### Prompt:
Look below for lines that hold the string "group" and copy each one.

### Data extracts:
-.-.-
Estimates, from a fitted model

For each compound: ML-estimated mean atomic volume [Å^3]; ML-estimated formation enthalpy [eV/atom]; ML-estimated Debye temperature [kelvin]; ML-estimated melting temperature [kelvins]; ML-estimated room-temperature thermal conductivity [W/(m K)]
AsBi(TeO4)2 14.6 -1.3 270 1025 1.27
Fe0.5Co0.5Te0.5Se0.35S0.15 19.1 -0.29 220 1121 1.94
Ba₂.₁₂Sr₀.₈₈MgSb₂O₉ 14.2 -2.6 400 1875 1.78
Ba₂AuO 30 -1.7 160 1339 2.37
Cr₁.₈Ti₀.₂N₀.₉₁ (space group P6₃22, No. 182) 10.2 -0.56 640 2016 8.6
Sr₂Cr₀.₂Ga₀.₈O₃FeAs 15.6 -2.2 340 1701 2.46
NiBSb₃ 19.3 -0.09 270 1018 18.2
Sc₂SbPO₈ 11.3 -3.0 600 1971 7.4
Al4GeC4 (space group P63mc) 11.7 -0.15 730 1856 12.1
Ba3N0.94O0.04Dy0.8Yb0.2 (space group P63/mmc) 41 -0.56 110 939 0.68
SrTb2Te4 34 -1.7 180 1688 1.13
RbBGe₂Se₆ 27 -0.55 180 853 0.76
ZnSb₂ 30 -0.12 230 810 4.01
NdLuO₃ 14.2 -3.8 400 2515 2.43
LiMg(CO3)(OH) 9.5 -2.1 540 1027 2.78
Ca₃GeSe₄Cl₂ 26 -1.8 240 1180 1.04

Within ML-DFT (r2SCAN), barium metaniobate(110) (Fm-3m) is found to have an ionization energy of 6.54 eV.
-.-.-
### Problem solution:
Cr₁.₈Ti₀.₂N₀.₉₁ (space group P6₃22, No. 182) 10.2 -0.56 640 2016 8.6
Al4GeC4 (space group P63mc) 11.7 -0.15 730 1856 12.1
Ba3N0.94O0.04Dy0.8Yb0.2 (space group P63/mmc) 41 -0.56 110 939 0.68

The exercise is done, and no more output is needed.